# [WHAT YOU HAVE TO DO]
If a line in the entries contains the string "atomic", include that line in your answer.

(Dataset entries)
Relaxed point defects in K4CaF6 (R-3c)

Each is one defect in a periodic cell, named by the atoms that it adds and removes. Nearby atoms may have rearranged, and its site needn't be the most stable one. Unless it was free, the lattice is the bulk crystal's, which may come from another functional.

F in place of one Ca atom (Ca5F37K24, charge -2, atomic moments summing to 0.9 μB), loosely relaxed in r2SCAN:
66
Lattice="5.1603 8.9379 0 10.3206 0 0 0 0 -12.7761" pbc="T T T"
F 9.232 4.733 -12.065
F 12.203 5.586 -11.882
F 9.828 7.731 -11.917
K 11.631 2.788 -11.821
K 7.046 6.472 -11.765
K 5.221 2.89 -11.651
K 12.422 8.707 -11.651
F 2.084 0.304 -11.316
F 9.074 1.738 -11.283
F 4.523 7.004 -11.186
Ca 10.387 5.973 -10.685
K 10.353 0.077 -9.84
F 6.249 1.481 -9.705
F 3.396 2.765 -9.732
F 5.948 4.57 -9.741
K 8.427 3.367 -9.492
K 3.272 5.592 -9.509
K 9.014 8.93 -9.529
F 8.558 6.237 -9.366
F 10.985 4.276 -9.318
F 11.493 7.363 -9.294
Ca 5.182 2.957 -8.435
F 9.602 1.664 -7.68
F 14.421 7.481 -7.676
F 6.968 8.739 -7.687
K 7.107 0.229 -7.476
K 1.83 2.677 -7.501
K 6.563 6.029 -7.532
K 10.297 5.966 -7.489
F 4.506 1.293 -7.098
F 6.983 3.233 -7.129
F 4.051 4.406 -7.145
Ca 0.006 0.005 -6.37
F 11.335 4.466 -5.671
F 8.473 5.738 -5.639
F 11.004 7.641 -5.643
K 8.939 2.949 -5.261
K 5.193 3.04 -5.272
K 13.68 6.242 -5.273
K 8.388 8.706 -5.269
F 1.088 1.447 -5.057
F 5.882 7.282 -5.059
F 8.527 0.228 -5.049
Ca 10.284 5.95 -4.344
F 4.075 1.593 -3.455
K 6.41 0.113 -3.372
F 6.983 2.746 -3.43
F 4.558 4.672 -3.393
K 1.939 3.302 -3.24
K 7.102 5.648 -3.178
F 12.132 5.955 -3.203
F 9.562 4.379 -2.977
F 9.316 7.47 -3.038
K 15.445 8.885 -2.907
Ca 5.199 2.975 -2.063
F 12.859 7.751 -1.639
F 11.112 1.907 -1.486
F 6.468 7.335 -1.407
K 10.609 6.162 -1.111
K 3.071 0.311 -0.975
K 8.626 2.797 -0.943
F 8.84 0.19 -0.827
F 5.872 1.271 -0.832
F 3.442 3.22 -0.748
F 6.323 4.357 -0.74
K 4.108 5.985 -0.736

K in place of one F atom (Ca6F35K25, charge +2), loosely relaxed in r2SCAN:
66
Lattice="5.1603 8.9379 0 10.3206 0 0 0 0 -12.7761" pbc="T T T"
Ca 15.401 8.934 -12.708
K 7.144 6.176 -12.123
K 11.671 3.109 -11.956
F 9.214 4.524 -11.984
F 12.06 5.74 -11.811
F 9.495 7.595 -11.846
K 4.947 3.079 -11.706
K 12.116 8.711 -11.667
F 4.54 7.102 -11.562
F 9.137 1.468 -11.435
F 1.682 0.278 -11.305
Ca 10.217 5.92 -10.552
F 6.072 1.584 -9.865
K 8.097 3.371 -9.879
F 5.793 4.744 -9.782
F 3.188 2.857 -9.689
K 3.823 0.081 -9.576
K 13.529 5.834 -9.609
K 6.086 7.347 -9.57
K 10.732 1.515 -9.424
F 10.67 4.101 -9.221
F 8.404 6.207 -9.236
F 11.318 7.329 -9.237
Ca 5.101 3.04 -8.503
F 14.425 8.362 -8.235
F 1.769 0.047 -7.706
K 6.838 0.216 -7.446
F 7.068 3.046 -7.303
K 10.252 5.893 -7.348
F 4.406 1.417 -7.149
K 2.14 2.882 -7.111
F 4.221 4.622 -7.146
K 6.73 5.657 -7.131
Ca 5.163 8.84 -6.382
F 11.459 4.564 -5.454
F 10.933 7.635 -5.52
F 8.523 5.59 -5.398
K 5.297 2.98 -5.285
K 8.474 8.715 -5.265
F 8.487 0.208 -5.215
F 0.894 1.52 -5.196
F 5.848 7.201 -5.15
K 8.898 2.961 -5.052
K 13.579 6.215 -5.128
Ca 10.316 5.984 -4.144
F 3.976 1.587 -3.489
F 6.966 2.65 -3.354
F 4.525 4.666 -3.441
K 10.236 0.012 -3.193
K 12.142 3.226 -3.149
K 7.018 5.715 -3.111
K 11.7 8.934 -3.136
F 12.14 6.239 -2.893
F 9.182 7.439 -2.889
F 9.639 4.303 -2.832
Ca 5.114 2.948 -2.125
F 10.985 1.63 -1.299
F 6.213 7.559 -1.338
F 13.625 8.72 -1.273
K 3.222 0.289 -1.055
K 3.721 5.972 -1.077
K 8.415 2.682 -1.05
K 10.377 6.068 -1
F 3.28 3.281 -0.884
F 6.241 4.356 -0.832
F 5.718 1.293 -0.748

K in place of one F atom (Ca6F35K25, charge +1, atomic moments summing to 0.4 μB), loosely relaxed in r2SCAN:
66
Lattice="5.1603 8.9379 0 10.3206 0 0 0 0 -12.7761" pbc="T T T"
Ca 10.258 0.005 -12.687
K 11.623 3.244 -12.073
F 9.199 4.576 -12.031
K 7.111 6.197 -12.028
F 12.043 5.839 -11.911
F 9.525 7.684 -11.933
K 4.994 3.064 -11.709
K 12.17 8.735 -11.654
F 4.416 7.156 -11.548
F 9.269 1.555 -11.438
F 1.732 0.117 -11.343
Ca 10.2 6.015 -10.632
F 6.112 1.579 -9.871
F 5.749 4.725 -9.787
F 3.212 2.781 -9.745
K 8.205 3.342 -9.712
K 3.824 0.032 -9.551
K 11.083 1.687 -9.526
K 13.416 5.679 -9.54
K 5.917 7.36 -9.526
F 10.905 4.28 -9.419
F 8.36 6.233 -9.331
F 11.285 7.388 -9.272
Ca 5.09 3 -8.503
F 14.433 7.4 -7.663
F 6.921 8.902 -7.709
K 6.96 0.196 -7.449
K 10.197 5.841 -7.411
F 4.425 1.327 -7.183
F 6.938 3.167 -7.241
F 4.121 4.436 -7.091
K 6.525 5.756 -7.067
K 2.095 2.77 -6.994
Ca 10.251 0.023 -6.414
F 10.924 7.63 -5.571
F 11.448 4.571 -5.465
F 8.487 5.65 -5.436
K 5.26 2.89 -5.282
K 13.589 6.261 -5.264
K 8.41 8.677 -5.267
K 8.887 2.97 -5.167
F 8.463 0.228 -5.086
F 5.868 7.331 -5.066
F 1.024 1.434 -5.02
Ca 10.309 5.995 -4.194
F 4.509 4.668 -3.488
F 4.002 1.559 -3.437
F 6.975 2.704 -3.36
K 6.548 0.02 -3.155
K 10.229 0.01 -3.159
K 12.159 3.239 -3.17
K 7.001 5.745 -3.145
F 12.132 6.285 -2.935
F 9.166 7.451 -2.933
F 9.661 4.321 -2.846
Ca 5.126 2.99 -2.136
F 11.021 1.641 -1.268
F 6.207 7.54 -1.301
F 13.619 8.773 -1.234
K 3.228 0.301 -1.076
K 8.416 2.709 -1.066
K 3.717 6.023 -1.108
K 10.346 6.126 -1.06
F 3.304 3.331 -0.885
F 5.748 1.33 -0.772
F 6.245 4.403 -0.837

K in place of one Ca atom (Ca5F36K25, charge -1), relaxed in r2SCAN:
66
Lattice="5.1603 8.9379 0 10.3206 0 0 0 0 -12.7761" pbc="T T T"
F 9.181 4.56 -11.969
F 12.1 5.672 -11.971
F 9.679 7.645 -11.969
K 11.723 2.938 -11.75
K 12.234 8.684 -11.751
K 5.161 2.98 -11.675
K 7.004 6.254 -11.749
F 2.002 0.352 -11.316
F 9.012 1.557 -11.318
F 4.465 7.025 -11.32
Ca 10.32 5.959 -10.672
F 6.192 1.499 -9.76
F 3.363 2.826 -9.761
F 5.925 4.613 -9.76
K 5.158 8.935 -9.663
K 8.419 3.297 -9.536
K 13.576 5.643 -9.537
K 8.965 8.937 -9.535
F 10.997 4.276 -9.349
F 8.527 6.214 -9.347
F 11.44 7.385 -9.349
Ca 5.16 2.979 -8.464
F 9.613 1.669 -7.693
F 14.388 7.49 -7.693
F 6.958 8.714 -7.693
K 7.052 0.244 -7.479
K 1.844 2.707 -7.48
K 6.583 5.984 -7.479
K 10.321 5.958 -7.484
F 4.461 1.301 -7.16
F 6.964 3.213 -7.16
F 4.054 4.423 -7.161
Ca 5.16 8.937 -6.388
F 11.422 4.511 -5.614
F 8.517 5.727 -5.616
F 11.023 7.634 -5.616
K 5.16 2.979 -5.291
K 8.898 2.953 -5.296
K 13.635 6.229 -5.296
K 8.429 8.692 -5.297
F 8.523 0.224 -5.083
F 1.093 1.446 -5.084
F 5.866 7.266 -5.083
Ca 10.32 5.958 -4.311
F 4.042 1.552 -3.427
F 6.954 2.723 -3.428
F 4.484 4.661 -3.426
K 6.516 0 -3.241
K 1.904 3.293 -3.239
K 7.062 5.64 -3.24
K 0.001 0.001 -3.113
F 9.554 4.325 -3.015
F 12.118 6.109 -3.015
F 9.29 7.44 -3.016
Ca 5.161 2.979 -2.104
F 11.012 1.912 -1.457
F 6.473 7.383 -1.459
F 13.48 8.579 -1.46
K 10.318 5.959 -1.1
K 3.249 0.254 -1.024
K 8.476 2.686 -1.025
K 3.755 5.996 -1.024
F 5.807 1.294 -0.806
F 3.38 3.261 -0.804
F 6.297 4.38 -0.806
K -0.001 -0.001 0

Ca in place of one F atom (Ca7F35K24, charge +1), relaxed in r2SCAN:
66
Lattice="5.1603 8.9379 0 10.3206 0 0 0 0 -12.7761" pbc="T T T"
F 9.311 4.488 -12.048
F 9.552 7.545 -11.851
F 12.154 5.621 -11.835
K 4.487 2.885 -11.682
K 11.571 2.911 -11.684
K 7.024 6.24 -11.699
K 12.19 8.559 -11.694
F 9.277 1.369 -11.635
F 1.855 0.237 -11.502
F 4.486 7.214 -11.468
K 7.392 2.977 -11.376
Ca 10.314 5.879 -10.609
F 5.907 1.431 -9.954
F 5.767 4.537 -9.974
F 3.179 2.772 -9.577
K 5.19 8.908 -9.624
K 3.336 5.73 -9.531
K 8.849 8.936 -9.535
F 11.404 7.356 -9.359
F 10.916 4.223 -9.198
F 8.585 5.704 -9.117
Ca 5.146 2.963 -8.517
Ca 8.94 3.483 -8.434
F 14.391 7.509 -7.665
F 6.985 8.658 -7.684
K 6.974 0.158 -7.443
K 6.549 6.006 -7.357
F 7.051 3.3 -7.302
K 10.554 6.112 -7.324
K 2.105 2.745 -7.18
F 4.232 4.471 -7.153
F 4.54 1.317 -7.141
Ca 10.338 0.047 -6.404
F 8.646 5.611 -5.555
F 11.604 4.6 -5.478
F 11.036 7.732 -5.449
K 5.342 2.985 -5.28
K 8.483 8.695 -5.264
K 13.745 6.23 -5.223
F 5.949 7.272 -5.121
F 8.577 0.24 -5.042
F 1.139 1.403 -5.017
K 9.052 2.913 -4.929
Ca 10.411 5.993 -4.201
F 4.187 1.528 -3.409
F 4.616 4.672 -3.382
F 7.03 2.758 -3.312
K 6.624 0.016 -3.161
K 1.952 3.203 -3.226
K 7.125 5.676 -3.186
K 5.226 8.771 -3.197
F 9.772 4.324 -2.863
F 12.216 6.266 -2.919
F 9.247 7.389 -2.909
Ca 5.197 2.979 -2.046
F 11.106 1.548 -1.366
K 8.683 2.597 -1.297
F 6.33 7.359 -1.294
F 13.71 8.664 -1.31
K 3.315 0.21 -1.094
F 3.237 3.255 -0.978
K 3.753 5.924 -1.042
K 10.452 6.025 -1.024
F 5.853 1.361 -0.622
F 6.226 4.299 -0.57
Ca 5.227 8.829 -0.046

Ca in place of one F atom (Ca7F35K24, charge -1, atomic moments summing to 0.9 μB), loosely relaxed in r2SCAN:
66
Lattice="5.1603 8.9379 0 10.3206 0 0 0 0 -12.7761" pbc="T T T"
F 9.265 4.511 -12.126
F 9.556 7.543 -11.894
F 9.234 1.342 -11.812
F 12.132 5.521 -11.812
K 4.371 2.993 -11.701
K 7.011 6.201 -11.654
K 12.163 8.582 -11.664
F 1.821 0.222 -11.513
K 11.444 2.855 -11.46
F 4.442 7.179 -11.526
K 7.341 2.919 -11.406
Ca 10.26 5.87 -10.615
F 5.634 1.39 -10.155
F 5.631 4.587 -10.043
K 15.414 8.878 -9.626
F 3.162 2.831 -9.549
K 13.594 5.704 -9.477
K 8.764 8.883 -9.521
F 11.405 7.34 -9.389
F 8.548 5.979 -9.171
F 10.91 4.327 -9.139
Ca 5.228 2.937 -8.582
Ca 8.936 3.479 -8.301
F 14.396 7.464 -7.611
F 7.006 8.613 -7.624
K 7.011 0.16 -7.478
K 6.537 6.01 -7.374
K 10.47 6.165 -7.316
F 4.568 1.304 -7.176
K 2.077 2.787 -7.189
F 6.992 3.377 -7.179
F 4.242 4.433 -7.188
Ca 10.353 0.062 -6.4
F 8.616 5.845 -5.454
F 11.696 4.669 -5.442
F 11.075 7.77 -5.43
K 5.287 2.979 -5.295
K 13.782 6.248 -5.251
K 8.494 8.669 -5.288
F 5.947 7.231 -5.109
F 8.609 0.16 -4.97
F 1.201 1.348 -4.946
K 9.058 2.855 -4.886
Ca 10.443 6.019 -4.206
F 4.187 1.516 -3.41
F 4.61 4.677 -3.388
F 7.009 2.779 -3.303
K 1.942 3.196 -3.249
K 7.145 5.673 -3.2
K 5.267 8.703 -3.198
K 6.635 0.02 -3.146
F 9.78 4.352 -2.868
F 12.243 6.262 -2.915
F 9.304 7.416 -2.883
Ca 5.178 2.982 -2.056
F 11.124 1.499 -1.413
F 13.722 8.592 -1.353
K 8.724 2.605 -1.319
F 6.385 7.326 -1.294
K 3.322 0.211 -1.07
F 3.201 3.241 -1.048
K 3.74 5.887 -1.03
K 10.495 6.026 -1.02
F 5.838 1.365 -0.668
F 6.117 4.34 -0.576
Ca 5.231 8.785 -0.079

Ca in place of one K atom (Ca7F36K23, charge +1), relaxed in r2SCAN:
66
Lattice="5.1603 8.9379 0 10.3206 0 0 0 0 -12.7761" pbc="T T T"
Ca 0.002 0.001 -12.756
F 9.254 4.465 -11.953
F 12.151 5.78 -11.954
F 9.563 7.631 -11.953
K 5.164 2.98 -11.716
K 11.779 3.019 -11.694
K 7.053 6.17 -11.693
K 12.142 8.688 -11.694
F 1.625 0.228 -11.177
F 9.314 1.293 -11.176
F 4.548 7.419 -11.176
Ca 10.324 5.959 -10.658
F 6.253 1.534 -9.82
F 3.366 2.758 -9.822
F 5.868 4.648 -9.821
Ca 0.002 0.001 -9.581
K 3.79 0.002 -9.586
K 8.426 3.284 -9.586
K 3.267 5.659 -9.586
F 11.033 4.292 -9.352
F 11.411 7.407 -9.351
F 8.528 6.179 -9.349
Ca 5.162 2.98 -8.513
F 9.708 1.526 -7.997
F 14.469 7.646 -7.997
F 6.789 8.707 -7.998
K 6.982 0.251 -7.478
K 1.891 2.766 -7.478
K 6.618 5.918 -7.478
K 10.325 5.959 -7.455
F 4.404 1.308 -7.218
F 6.99 3.158 -7.216
F 4.093 4.474 -7.218
Ca 0.003 0.001 -6.424
F 11.434 4.512 -5.563
F 8.516 5.721 -5.563
F 11.021 7.643 -5.563
K 5.161 2.979 -5.323
K 8.883 2.992 -5.298
K 13.614 6.194 -5.298
K 8.476 8.692 -5.299
F 5.855 7.269 -5.15
F 8.535 0.236 -5.149
F 1.103 1.431 -5.149
Ca 10.324 5.958 -4.265
F 4.043 1.536 -3.426
F 6.972 2.73 -3.428
F 4.473 4.671 -3.426
K 0.003 0 -3.201
K 6.604 0 -3.199
K 1.863 3.221 -3.198
K 7.023 5.716 -3.197
F 9.634 4.268 -2.968
F 12.134 6.206 -2.969
F 9.204 7.403 -2.969
Ca 5.163 2.98 -2.13
F 11.013 1.668 -1.251
F 13.693 8.701 -1.251
F 6.262 7.505 -1.249
K 3.314 0.249 -1.096
K 8.453 2.744 -1.097
K 3.722 5.946 -1.097
K 10.324 5.959 -1.072
F 5.862 1.295 -0.832
F 3.356 3.218 -0.831
F 6.275 4.426 -0.831

One K vacancy (Ca16F96K63, charge -1), relaxed in r2SCAN:
175
Lattice="-10.3206 5.9586 8.5174 -10.3206 -5.9586 -8.5174 0 -11.9172 8.5174" pbc="T T T"
Ca -10.32 -5.958 -8.374
Ca -15.472 -2.979 -4.26
Ca -5.163 -2.986 -4.259
F -11.512 -7.471 -3.35
F -8.414 -6.237 -3.349
F -11.034 -4.171 -3.35
K -8.923 -8.884 -3.232
K -13.551 -5.704 -3.234
K -8.485 -3.287 -3.233
F -11.439 -10.499 -2.944
F -5.829 -4.658 -2.945
F -13.692 -2.718 -2.946
Ca -10.32 -5.959 -2.281
F -6.962 -9.191 -1.295
F -14.797 -7.25 -1.296
F -9.2 -1.436 -1.296
K -10.315 -11.916 -1.063
K -12.171 -8.669 -1.061
K -7.047 -6.207 -1.06
K -15.481 -2.984 -1.064
K -11.741 -3.001 -1.061
K -5.163 -2.976 -1.063
F -9.633 -7.626 -0.853
F -12.107 -5.72 -0.853
F -9.22 -4.53 -0.854
Ca -15.477 -8.936 0.003
Ca -5.162 -8.937 0.003
Ca -10.319 -0.004 0.003
F -11.44 -13.331 0.818
F -8.519 -12.155 0.828
F -11.012 -10.234 0.833
F -16.586 -4.42 0.828
F -6.271 -4.421 0.833
F -13.676 -3.221 0.832
F -3.374 -3.242 0.818
F -16.146 -1.302 0.818
F -5.854 -1.301 0.828
K -8.476 -9.182 1.043
K -10.32 -5.958 1.014
K -14.033 -5.944 1.042
K -8.45 -2.75 1.042
K -8.922 -14.951 1.101
K -13.613 -11.673 1.074
K -3.724 -5.953 1.075
K -18.807 -2.673 1.101
K -3.23 -0.251 1.101
K -13.622 -0.25 1.074
F -11.506 -16.361 1.217
F -0.717 -1.784 1.217
F -18.736 0.272 1.216
F -5.852 -10.622 1.305
F -13.685 -8.693 1.317
F -16.592 -7.496 1.304
F -6.269 -7.506 1.316
F -11.005 -1.677 1.317
F -8.515 0.243 1.304
Ca -10.324 -11.919 2.131
Ca -15.48 -2.975 2.131
Ca -5.155 -2.982 2.131
F -14.807 -13.207 2.949
F -9.209 -7.398 2.947
F -12.121 -6.201 2.947
F -1.798 -6.22 2.95
F -9.628 -4.278 2.947
F -14.354 1.551 2.949
F -6.956 -15.107 2.952
F -19.925 -4.298 2.953
F -4.079 1.529 2.952
K -12.108 -14.777 3.192
K -7.032 -12.183 3.193
K -15.485 -8.93 3.197
K -11.744 -8.939 3.185
K -5.164 -8.946 3.197
K -17.354 -5.694 3.193
K -7.027 -5.701 3.185
K -12.189 -3.235 3.184
K -1.788 -3.097 3.192
K -17.064 -0.001 3.192
K -10.311 0 3.197
K -6.573 0.001 3.193
F -9.606 -13.578 3.431
F -12.121 -11.657 3.439
F -9.214 -10.474 3.437
F -14.784 -4.659 3.437
F -4.484 -4.669 3.44
F -17.276 -2.769 3.431
F -6.962 -2.743 3.437
F -14.354 -1.55 3.439
F -4.078 -1.53 3.43
Ca -10.32 -5.958 4.243
Ca -0.003 -5.952 4.258
F -16.592 -10.371 5.078
F -6.275 -10.379 5.087
F -13.677 -9.17 5.083
F -3.363 -9.184 5.078
F -16.17 -7.252 5.087
F -5.86 -7.259 5.083
F -11.423 -1.446 5.083
F -8.515 -0.246 5.087
F -11.005 1.679 5.078
K -14.046 -11.926 5.318
K -10.323 -11.944 5.324
K -3.713 -11.931 5.345
K -18.795 -8.694 5.345
K -8.455 -8.691 5.321
K -13.618 -6.208 5.321
K -3.288 -6.201 5.318
K -15.502 -2.964 5.324
K -8.886 -2.977 5.321
K -5.135 -2.968 5.324
K -13.625 0.252 5.318
K -8.451 2.749 5.345
F -16.59 -13.457 5.558
F -6.268 -13.458 5.562
F -11.01 -7.635 5.56
F -0.69 -7.639 5.558
F -18.84 -5.718 5.563
F -8.522 -5.718 5.56
F -11.427 -4.522 5.56
F -5.852 1.301 5.563
F -13.679 3.221 5.557
Ca -15.481 -8.939 6.386
Ca -5.159 -8.938 6.386
Ca -10.32 0.001 6.386
F -1.786 -12.156 7.236
F -12.122 -12.145 7.22
F -19.953 -10.251 7.235
F -9.629 -10.239 7.21
F -14.372 -4.417 7.211
F -4.061 -4.427 7.22
F -6.958 -3.221 7.211
F -14.776 -1.305 7.219
F -9.221 4.53 7.235
K -17.368 -11.673 7.447
K -1.848 -9.205 7.447
K -7.017 -0.241 7.45
K -11.744 3.002 7.447
K -7.019 -11.678 7.45
K -12.186 -9.195 7.451
K -16.923 -5.958 7.451
K -10.32 -5.959 7.455
K -6.583 -5.956 7.452
K -12.19 -2.724 7.452
F -14.78 -10.614 7.685
F -4.479 -10.626 7.681
F -17.283 -8.684 7.681
F -6.96 -8.693 7.692
F -14.368 -7.501 7.692
F -4.058 -7.493 7.684
F -9.631 -1.682 7.692
F -12.122 0.231 7.685
F -9.198 1.434 7.68
F -11.43 -7.396 9.349
F -8.52 -6.201 9.349
F -11.01 -4.279 9.349
K -15.5 -8.954 9.579
K -8.885 -8.943 9.588
K -5.137 -8.947 9.579
K -13.622 -5.709 9.588
K -8.453 -3.224 9.588
K -10.323 0.024 9.579
F -11.419 -10.471 9.826
F -5.862 -4.654 9.827
F -13.678 -2.75 9.827
Ca -10.32 -5.959 10.659
F -6.96 -9.172 11.467
F -14.783 -7.262 11.467
F -9.216 -1.442 11.467
K -12.191 -8.682 11.72
K -7.026 -6.217 11.72
K -11.743 -2.977 11.72
F -9.631 -7.642 11.953
F -12.122 -5.714 11.954
F -9.207 -4.52 11.953
K -10.32 -5.959 13.886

# [TASK ANSWER]
F in place of one Ca atom (Ca5F37K24, charge -2, atomic moments summing to 0.9 μB), loosely relaxed in r2SCAN:
K in place of one F atom (Ca6F35K25, charge +1, atomic moments summing to 0.4 μB), loosely relaxed in r2SCAN:
Ca in place of one F atom (Ca7F35K24, charge -1, atomic moments summing to 0.9 μB), loosely relaxed in r2SCAN:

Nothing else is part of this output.